◆ Work request
Please set down exactly the lines of the listing below from the line containing "HSE06+D3(BJ) run on" through the line containing "vdW-DF-C09 run on HfPt2Si2(100)", both lines included, leaving out all other lines.

START Input material

DFT results

Q: What does DFT (PBEsol) give for substitutional tin on the arsenic site ($\mathrm{Sn_{As}}$) in In$_{3}$AsS$_{3}$ (P1) (sublattice concentration 1/4)?
A: The theoretical maximum gap around the Fermi energy is 0.268 eV and the theoretical energy gap between occupied and unoccupied states is 0.000 eV.

Task: estimate the HSE06 hybrid DFT result for substitutional arsenic on the sulfur site ($\mathrm{As_{S}}$) (4-fold site) in a sheet of HRhS$_{2}$ (sublattice concentration 1/16).
Answer: theoretical maximum gap around the Fermi energy 0.907 eV and theoretical energy gap between occupied and unoccupied states 0.000 eV

Q: What does DD-RSH-CAM give for AgBC4N4 (P-43m)?
A: The theoretical maximum gap around the Fermi energy is 9.458 eV and the theoretical energy gap between occupied and unoccupied states is 9.458 eV.

Q: What does DD-PBE0 give for AgYSeTe (Cmm2)?
A: The theoretical maximum gap around the Fermi energy is 1.284 eV and the theoretical energy gap between occupied and unoccupied states is 1.284 eV.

Calculated properties

Formula, System, Theory, Remark, Result
"second transition state in the aqueous oxidation of the Si-Si bond of SiHF-Si on an edge of a ten-atom cage cut from silicon and capped with H, as on a (100) face (a cluster model of silicon) by HO2⁻", "3 further explicit waters, etchant at 1 mol/L, multistep oxidation; at this point: Si-O forms, Si-Si breaks, O-O breaks and H transfer", ωB97M-V/SMD//B3LYP-D4, -, WBI(Si–Si_leaving) 0.63; IAO charge on the central Si atom 1.03 e; IAO charge on the leaving Si -0.04 e
"InGaZnO₄ (amorphous, low density, 5.24 g/cm³)", "Ga atom (neighbours O at 1.83, 1.83, 1.85 and 1.92 Å; nearest metal Zn at 3.02 Å), defect-free, quenched sample 6", HSE06 ΔSCF on r2SCAN geometries, not checked against measurements; a learned potential made the glass, XPS chemical shift ΔEb of the Ga 2p level relative to its mean in the defect-free film -0.15 eV
gaseous Al(N(CH3)2)2F, 10 Pa in 100 Pa of N2, unimolecular rate theory on ωB97M(2)//PBE0-D3(BJ), the same calculation in ωB97M-V missed its lab check on main-group rates, "log10 k_uni (k_uni in s⁻¹, summed over all one-step decomposition channels) at 100 °C -11.7; log10 k_uni (k_uni in s⁻¹, summed over all one-step decomposition channels) at 200 °C -6.4; log10 k_uni (k_uni in s⁻¹, summed over all one-step decomposition channels) at 300 °C -2.9; log10 k_uni (k_uni in s⁻¹, summed over all one-step decomposition channels) at 400 °C -0.4; temperature at which the total single-step unimolecular decomposition rate constant reaches 0.01 s⁻¹ 330 °C"
Mo(110) surface with a 1/2 ML (2×1) oxygen overlayer in threefold sites, "N atom (bonded to H and 2 C, and to Mo of the surface; donating an H bond to O) of intact adsorbed HNMe2, coverage 0.89 per nm²", RPBE ΔSCF on r2SCAN+rVV10 geometries, "its lab check passed, but had no case like this", binding energy Eb of the nitrogen 1s level with respect to the Fermi energy after calibration to one experimental line 399.98 eV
Computed values

hybrid DFT (HSE06) run on La3Pd2Sn4(010) surface (space group C2/m, #12), thickness t = 4.7 Å finished: N(E) within ~0.2 eV of EF = 0.447 states/eV per atom
DFT (r2SCAN) run on BaAg2Al, (11-20)-oriented film, slab thickness of about 11 Å, indexed in the ordered cell, Ag atoms nearest the surface replaced with Li finished: N(E) within ~0.2 eV of EF = 0.799 states/eV per atom
hybrid DFT (HSE06) run on TiNbMo4Ru2 (space group R-3m), (10-10) surface, 3.8 Å film finished: N(E) within ~0.2 eV of EF = 0.542 states/eV per atom
DFT (r2SCAN) run on Sc5AuAl4(101) surface (space group P4/mmm, #123), thickness t = 9.9 Å finished: N(E) within ~0.2 eV of EF = 0.717 states/eV per atom
OFR2 run on Ba2ScO4 (space group I4/mmm) finished: N(E) within ~0.2 eV of EF = 1.173 states/eV per atom
r2SCAN+SOC run on MnRhTe (space group F-43m, #216) finished: N(E) within ~0.2 eV of EF = 0.396 states/eV per atom, maximum local spin moment = 4.005 μB, largest absolute orbital contribution to an atom's magnetic moment = 0.022 μB
HSE12s run on WTiSi2C4 (space group P3m1, #156) finished: N(E) within ~0.2 eV of EF = 0.244 states/eV per atom
HSE06+D3(BJ) run on TaWMoSe6 (space group Cm) finished: N(E) within ~0.2 eV of EF = 0.290 states/eV per atom
DFT-PBEsol run on Pt3Cu (space group R-3m), (11-20) surface, 5.4 Å film finished: N(E) within ~0.2 eV of EF = 1.598 states/eV per atom
r2SCAN+SOC run on HfZr4CN4(010) surface (space group Imm2, #44), thickness t = 9.1 Å finished: N(E) within ~0.2 eV of EF = 0.309 states/eV per atom
DFT-PBEsol run on NiCu5 (space group C2/m, #12) finished: N(E) within ~0.2 eV of EF = 0.439 states/eV per atom
HSE03 run on Mg4AgIn5(110) surface (space group P4/mmm, #123), thickness t = 4.5 Å (remark: doubtful) finished: N(E) within ~0.2 eV of EF = 0.427 states/eV per atom
vdW-DF-C09 run on HfNb2Ga2(100) surface (space group P4/mbm, #127), thickness t = 7.0 Å finished: N(E) within ~0.2 eV of EF = 1.205 states/eV per atom
vdW-DF-C09 run on HfPt2Si2(100) surface (space group I4/mmm, #139), thickness t = 7.9 Å finished: N(E) within ~0.2 eV of EF = 0.472 states/eV per atom
optPBE-vdW run on Nb2GaN (space group P63/mmc), (10-10) surface, 10.8 Å film finished: N(E) within ~0.2 eV of EF = 0.565 states/eV per atom
LDA+SOC run on InSe, (001) film, about 9 Å thick, with Al for the outermost In finished: N(E) within ~0.2 eV of EF = 0.510 states/eV per atom
hybrid DFT (HSE06) run on LaYGa2 (space group P4/mmm), (110) surface, 20.5 Å film finished: N(E) within ~0.2 eV of EF = 0.401 states/eV per atom
hybrid DFT (HSE06) run on TaV5C4, (100)-oriented film, slab thickness of about 12 Å, indexed in the ordered cell, V atoms nearest the surface replaced with Nb finished: N(E) within ~0.2 eV of EF = 0.350 states/eV per atom
DFT-PBEsol run on WMoIrAg, (001)-oriented film, slab thickness of about 10 Å, indexed in the ordered cell, Mo atoms nearest the surface replaced with Nb finished: N(E) within ~0.2 eV of EF = 0.726 states/eV per atom
DFT-PBEsol run on SrNiAl2(11-20) surface (space group R-3m, #166), thickness t = 8.3 Å finished: N(E) within ~0.2 eV of EF = 0.766 states/eV per atom
HISS run on Ni2HfGe2(100) surface (space group I4/mmm, #139), thickness t = 3.8 Å finished: N(E) within ~0.2 eV of EF = 0.398 states/eV per atom
optPBE-vdW run on Mg2FeGa3(010) surface (space group Cmcm, #63), thickness t = 8.5 Å finished: N(E) within ~0.2 eV of EF = 0.587 states/eV per atom, maximum local spin moment = 2.168 μB
hybrid DFT (HSE06) run on Zr3IrGa5(10-10) surface (space group P-62m, #189), thickness t = 17.2 Å finished: N(E) within ~0.2 eV of EF = 0.233 states/eV per atom
DFT (LDA) run on Co5Se8(001) surface (space group F-43m, #216), thickness t = 4.8 Å finished: N(E) within ~0.2 eV of EF = 0.683 states/eV per atom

Computed values

- alpha-Al2O3 in R-3c, Ag on Al's site, charge -2, Ag relaxed off the site: GGA-PBEsol on-site IFC of Ag (softest axis) 4.7 eV/Å², on-site force constant of Ag along the intermediate principal axis 17.8 eV/Å², largest eigenvalue of the on-site force-constant matrix of Ag 17.8 eV/Å²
First-principles data

When an O atom (bonded to 1 Ga and 2 Zn; to 1 In, 1 Ga and 2 Zn without the defect; 2.40 Å from the defect) at an O vacancy (charge +2; the missing O was bonded to 2 Ga and 1 Zn; nearest metals Ga at 2.2 Å, Zn at 2.3 Å, Ga at 2.6 Å, Zn at 3.0 Å and Ga at 3.3 Å) in a-InGaZnO4 (low density, 5.24 g/cc) is calculated with r2SCAN (remark: not checked against measurements; a learned potential made the glass; the structure isn't a minimum in HSE06; includes a lasting rearrangement of the glass; without the cell's charged background, about 0.2 eV higher per unit of positive charge; with the core hole its sign may differ), the initial-state O 1s binding-energy shift (relative to its element's mean in the defect-free film) is 0.21 eV and the initial-state O 1s binding-energy shift (relative to the same atom without the defect) is -0.30 eV.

END Input material

◆ Written answer
HSE06+D3(BJ) run on TaWMoSe6 (space group Cm) finished: N(E) within ~0.2 eV of EF = 0.290 states/eV per atom
DFT-PBEsol run on Pt3Cu (space group R-3m), (11-20) surface, 5.4 Å film finished: N(E) within ~0.2 eV of EF = 1.598 states/eV per atom
r2SCAN+SOC run on HfZr4CN4(010) surface (space group Imm2, #44), thickness t = 9.1 Å finished: N(E) within ~0.2 eV of EF = 0.309 states/eV per atom
DFT-PBEsol run on NiCu5 (space group C2/m, #12) finished: N(E) within ~0.2 eV of EF = 0.439 states/eV per atom
HSE03 run on Mg4AgIn5(110) surface (space group P4/mmm, #123), thickness t = 4.5 Å (remark: doubtful) finished: N(E) within ~0.2 eV of EF = 0.427 states/eV per atom
vdW-DF-C09 run on HfNb2Ga2(100) surface (space group P4/mbm, #127), thickness t = 7.0 Å finished: N(E) within ~0.2 eV of EF = 1.205 states/eV per atom
vdW-DF-C09 run on HfPt2Si2(100) surface (space group I4/mmm, #139), thickness t = 7.9 Å finished: N(E) within ~0.2 eV of EF = 0.472 states/eV per atom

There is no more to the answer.